**WHAT YOU ARE ASKED TO DO**
Provide the entries once more, identical in every word.

*** Opening INPUT DATA ***

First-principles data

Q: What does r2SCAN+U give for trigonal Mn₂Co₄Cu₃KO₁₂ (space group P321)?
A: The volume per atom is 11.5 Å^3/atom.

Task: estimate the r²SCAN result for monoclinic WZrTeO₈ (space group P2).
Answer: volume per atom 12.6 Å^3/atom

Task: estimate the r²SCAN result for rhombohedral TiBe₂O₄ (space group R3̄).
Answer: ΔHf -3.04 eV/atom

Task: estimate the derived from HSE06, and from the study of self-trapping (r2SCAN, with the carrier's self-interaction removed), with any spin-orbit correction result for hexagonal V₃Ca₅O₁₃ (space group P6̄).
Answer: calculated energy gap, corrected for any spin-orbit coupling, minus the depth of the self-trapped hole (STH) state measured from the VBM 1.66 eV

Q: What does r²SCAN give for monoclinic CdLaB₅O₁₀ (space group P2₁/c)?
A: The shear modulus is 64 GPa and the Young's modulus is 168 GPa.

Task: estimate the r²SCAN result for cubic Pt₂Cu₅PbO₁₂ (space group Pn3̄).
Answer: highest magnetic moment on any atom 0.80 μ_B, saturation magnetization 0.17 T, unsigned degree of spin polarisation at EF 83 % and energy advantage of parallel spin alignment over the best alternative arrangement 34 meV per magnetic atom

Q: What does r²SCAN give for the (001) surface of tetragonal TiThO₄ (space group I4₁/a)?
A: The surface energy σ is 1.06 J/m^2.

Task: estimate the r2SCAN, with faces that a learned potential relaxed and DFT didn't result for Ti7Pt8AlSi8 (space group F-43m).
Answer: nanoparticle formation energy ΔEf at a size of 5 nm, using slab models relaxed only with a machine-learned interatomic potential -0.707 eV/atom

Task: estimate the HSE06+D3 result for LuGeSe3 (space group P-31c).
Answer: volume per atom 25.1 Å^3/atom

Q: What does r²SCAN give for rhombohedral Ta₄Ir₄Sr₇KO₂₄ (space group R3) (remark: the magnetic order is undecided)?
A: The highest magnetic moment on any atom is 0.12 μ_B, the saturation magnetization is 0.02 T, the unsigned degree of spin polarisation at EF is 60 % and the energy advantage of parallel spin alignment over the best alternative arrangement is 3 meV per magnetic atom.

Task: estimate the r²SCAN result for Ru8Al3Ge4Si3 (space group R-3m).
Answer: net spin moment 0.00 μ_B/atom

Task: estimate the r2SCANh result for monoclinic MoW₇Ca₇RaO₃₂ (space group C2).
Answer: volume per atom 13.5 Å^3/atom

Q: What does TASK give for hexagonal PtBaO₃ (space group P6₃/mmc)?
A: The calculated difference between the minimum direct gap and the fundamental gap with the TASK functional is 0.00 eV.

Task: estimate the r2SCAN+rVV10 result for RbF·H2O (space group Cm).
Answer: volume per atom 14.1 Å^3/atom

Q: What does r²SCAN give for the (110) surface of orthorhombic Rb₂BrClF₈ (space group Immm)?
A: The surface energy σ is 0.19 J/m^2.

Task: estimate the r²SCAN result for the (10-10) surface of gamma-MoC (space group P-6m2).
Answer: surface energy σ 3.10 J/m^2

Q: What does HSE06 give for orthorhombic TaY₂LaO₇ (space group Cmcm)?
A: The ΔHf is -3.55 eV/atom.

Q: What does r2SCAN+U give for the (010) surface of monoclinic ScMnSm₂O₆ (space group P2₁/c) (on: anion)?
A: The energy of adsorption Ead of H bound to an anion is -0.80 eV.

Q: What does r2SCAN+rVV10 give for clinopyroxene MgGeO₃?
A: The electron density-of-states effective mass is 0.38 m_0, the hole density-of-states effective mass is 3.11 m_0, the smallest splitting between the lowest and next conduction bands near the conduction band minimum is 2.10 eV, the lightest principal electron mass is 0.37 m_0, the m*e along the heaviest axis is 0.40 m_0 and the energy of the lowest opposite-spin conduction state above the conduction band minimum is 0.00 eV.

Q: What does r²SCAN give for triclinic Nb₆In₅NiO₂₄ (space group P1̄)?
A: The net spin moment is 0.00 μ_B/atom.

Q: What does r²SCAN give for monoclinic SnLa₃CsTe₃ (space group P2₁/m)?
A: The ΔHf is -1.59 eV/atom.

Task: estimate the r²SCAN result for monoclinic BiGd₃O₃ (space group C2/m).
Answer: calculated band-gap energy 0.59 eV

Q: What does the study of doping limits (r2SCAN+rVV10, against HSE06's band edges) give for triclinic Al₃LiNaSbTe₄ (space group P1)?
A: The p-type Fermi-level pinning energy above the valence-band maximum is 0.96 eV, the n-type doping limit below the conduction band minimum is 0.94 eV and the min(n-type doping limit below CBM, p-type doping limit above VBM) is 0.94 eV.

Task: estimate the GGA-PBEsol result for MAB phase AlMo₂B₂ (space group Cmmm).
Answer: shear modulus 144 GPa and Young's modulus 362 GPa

*** Closing INPUT DATA ***

**ANSWER FOR THIS EXERCISE**
First-principles data

Q: What does r2SCAN+U give for trigonal Mn₂Co₄Cu₃KO₁₂ (space group P321)?
A: The volume per atom is 11.5 Å^3/atom.

Task: estimate the r²SCAN result for monoclinic WZrTeO₈ (space group P2).
Answer: volume per atom 12.6 Å^3/atom

Task: estimate the r²SCAN result for rhombohedral TiBe₂O₄ (space group R3̄).
Answer: ΔHf -3.04 eV/atom

Task: estimate the derived from HSE06, and from the study of self-trapping (r2SCAN, with the carrier's self-interaction removed), with any spin-orbit correction result for hexagonal V₃Ca₅O₁₃ (space group P6̄).
Answer: calculated energy gap, corrected for any spin-orbit coupling, minus the depth of the self-trapped hole (STH) state measured from the VBM 1.66 eV

Q: What does r²SCAN give for monoclinic CdLaB₅O₁₀ (space group P2₁/c)?
A: The shear modulus is 64 GPa and the Young's modulus is 168 GPa.

Task: estimate the r²SCAN result for cubic Pt₂Cu₅PbO₁₂ (space group Pn3̄).
Answer: highest magnetic moment on any atom 0.80 μ_B, saturation magnetization 0.17 T, unsigned degree of spin polarisation at EF 83 % and energy advantage of parallel spin alignment over the best alternative arrangement 34 meV per magnetic atom

Q: What does r²SCAN give for the (001) surface of tetragonal TiThO₄ (space group I4₁/a)?
A: The surface energy σ is 1.06 J/m^2.

Task: estimate the r2SCAN, with faces that a learned potential relaxed and DFT didn't result for Ti7Pt8AlSi8 (space group F-43m).
Answer: nanoparticle formation energy ΔEf at a size of 5 nm, using slab models relaxed only with a machine-learned interatomic potential -0.707 eV/atom

Task: estimate the HSE06+D3 result for LuGeSe3 (space group P-31c).
Answer: volume per atom 25.1 Å^3/atom

Q: What does r²SCAN give for rhombohedral Ta₄Ir₄Sr₇KO₂₄ (space group R3) (remark: the magnetic order is undecided)?
A: The highest magnetic moment on any atom is 0.12 μ_B, the saturation magnetization is 0.02 T, the unsigned degree of spin polarisation at EF is 60 % and the energy advantage of parallel spin alignment over the best alternative arrangement is 3 meV per magnetic atom.

Task: estimate the r²SCAN result for Ru8Al3Ge4Si3 (space group R-3m).
Answer: net spin moment 0.00 μ_B/atom

Task: estimate the r2SCANh result for monoclinic MoW₇Ca₇RaO₃₂ (space group C2).
Answer: volume per atom 13.5 Å^3/atom

Q: What does TASK give for hexagonal PtBaO₃ (space group P6₃/mmc)?
A: The calculated difference between the minimum direct gap and the fundamental gap with the TASK functional is 0.00 eV.

Task: estimate the r2SCAN+rVV10 result for RbF·H2O (space group Cm).
Answer: volume per atom 14.1 Å^3/atom

Q: What does r²SCAN give for the (110) surface of orthorhombic Rb₂BrClF₈ (space group Immm)?
A: The surface energy σ is 0.19 J/m^2.

Task: estimate the r²SCAN result for the (10-10) surface of gamma-MoC (space group P-6m2).
Answer: surface energy σ 3.10 J/m^2

Q: What does HSE06 give for orthorhombic TaY₂LaO₇ (space group Cmcm)?
A: The ΔHf is -3.55 eV/atom.

Q: What does r2SCAN+U give for the (010) surface of monoclinic ScMnSm₂O₆ (space group P2₁/c) (on: anion)?
A: The energy of adsorption Ead of H bound to an anion is -0.80 eV.

Q: What does r2SCAN+rVV10 give for clinopyroxene MgGeO₃?
A: The electron density-of-states effective mass is 0.38 m_0, the hole density-of-states effective mass is 3.11 m_0, the smallest splitting between the lowest and next conduction bands near the conduction band minimum is 2.10 eV, the lightest principal electron mass is 0.37 m_0, the m*e along the heaviest axis is 0.40 m_0 and the energy of the lowest opposite-spin conduction state above the conduction band minimum is 0.00 eV.

Q: What does r²SCAN give for triclinic Nb₆In₅NiO₂₄ (space group P1̄)?
A: The net spin moment is 0.00 μ_B/atom.

Q: What does r²SCAN give for monoclinic SnLa₃CsTe₃ (space group P2₁/m)?
A: The ΔHf is -1.59 eV/atom.

Task: estimate the r²SCAN result for monoclinic BiGd₃O₃ (space group C2/m).
Answer: calculated band-gap energy 0.59 eV

Q: What does the study of doping limits (r2SCAN+rVV10, against HSE06's band edges) give for triclinic Al₃LiNaSbTe₄ (space group P1)?
A: The p-type Fermi-level pinning energy above the valence-band maximum is 0.96 eV, the n-type doping limit below the conduction band minimum is 0.94 eV and the min(n-type doping limit below CBM, p-type doping limit above VBM) is 0.94 eV.

Task: estimate the GGA-PBEsol result for MAB phase AlMo₂B₂ (space group Cmmm).
Answer: shear modulus 144 GPa and Young's modulus 362 GPa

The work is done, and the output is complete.